_About this task_.
Once the line with "La0.5Y0.5Al0.5In0.5O3/AgNbO3 on NdGaO3(001)" is found in the entries below, repeat it and each following line exactly, up to and including the line with "Ge/Al₀.₂₅In₀.₇₅P interface on". Add no other lines.

------ Data shown

compound  method  remark  result
Ga₀.₅In₀.₅As/In₀.₁₈₇₅Al₀.₀₆₂₅Ga₀.₇₅As interface on a (001) InP substrate  HSE06 + spin-orbit coupling  -  electron barrier from the first layer into the second 0.133 eV; hole barrier from the first layer into the second -0.0723 eV; calculated first layer's gap 0.652 eV; calculated second layer's gap 0.712 eV
InP/Al0.125Ga0.875As0.1875Sb0.8125 on InP(001)  HSE06 + spin-orbit coupling  -  electron barrier from the first layer into the second 0.487 eV; hole barrier from the first layer into the second -1.07 eV; calculated first layer's gap 1.38 eV; calculated second layer's gap 0.803 eV
La0.5Y0.5Al0.5In0.5O3/AgNbO3 on NdGaO3(001)  a dielectric-dependent hybrid + spin-orbit coupling  this method failed a lab check: barrier for electrons  electron barrier from the first layer into the second -3.05 eV
Ge/Al₀.₂₅In₀.₇₅P interface on a (110) GaAs substrate  HSE06 + spin-orbit coupling  this method failed a lab check: barrier for electrons  electron barrier from the first layer into the second 0.225 eV
Al₀.₁₈₇₅Ga₀.₈₁₂₅P₀.₁₂₅Sb₀.₈₇₅/InP₀.₁₂₅As₀.₈₇₅ interface on a (001) InAs substrate  HSE06 + spin-orbit coupling  -  electron barrier from the first layer into the second -0.893 eV; hole barrier from the first layer into the second 0.485 eV; calculated first layer's gap 0.789 eV; calculated second layer's gap 0.382 eV
Ga₀.₅₆₂₅In₀.₄₃₇₅As/Al₀.₁₈₇₅Ga₀.₈₁₂₅As₀.₃₁₂₅P₀.₆₈₇₅ interface on a (001) GaAs substrate  HSE06 + spin-orbit coupling  -  electron barrier from the first layer into the second 0.481 eV; hole barrier from the first layer into the second 0.463 eV; calculated first layer's gap 0.784 eV; calculated second layer's gap 1.73 eV
Al₀.₀₆₂₅In₀.₉₃₇₅P/In₀.₈₁₂₅Al₀.₁₈₇₅As₀.₃₁₂₅P₀.₆₈₇₅ interface on a (001) InP substrate  HSE06 + spin-orbit coupling  -  electron barrier from the first layer into the second 0.0162 eV; hole barrier from the first layer into the second -0.0862 eV; calculated first layer's gap 1.48 eV; calculated second layer's gap 1.41 eV
Ga₀.₇₅Al₀.₂₅Sb/Ga₀.₄₃₇₅Al₀.₅₆₂₅Sb interface on a (110) AlSb substrate  HSE06 + spin-orbit coupling  -  electron barrier from the first layer into the second 0.279 eV; hole barrier from the first layer into the second 0.152 eV; calculated first layer's gap 0.758 eV; calculated second layer's gap 1.19 eV
β-Ga₂O₃/β-AlGa₀.₇₅In₀.₂₅O₃ interface on a (001) β-Ga₂O₃ substrate  a dielectric-dependent hybrid + spin-orbit coupling  -  electron barrier from the first layer into the second 0.528 eV; calculated first layer's gap 5.04 eV; calculated second layer's gap 5.71 eV
GaSb₀.₃₁₂₅As₀.₆₈₇₅/Al₀.₃₁₂₅Ga₀.₆₈₇₅As₀.₆₈₇₅Sb₀.₃₁₂₅ interface on a (001) GaAs substrate  HSE06 + spin-orbit coupling  -  electron barrier from the first layer into the second 0.245 eV; hole barrier from the first layer into the second 0.146 eV; calculated first layer's gap 0.909 eV; calculated second layer's gap 1.30 eV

------------

_Response box_.
La0.5Y0.5Al0.5In0.5O3/AgNbO3 on NdGaO3(001)  a dielectric-dependent hybrid + spin-orbit coupling  this method failed a lab check: barrier for electrons  electron barrier from the first layer into the second -3.05 eV
Ge/Al₀.₂₅In₀.₇₅P interface on a (110) GaAs substrate  HSE06 + spin-orbit coupling  this method failed a lab check: barrier for electrons  electron barrier from the first layer into the second 0.225 eV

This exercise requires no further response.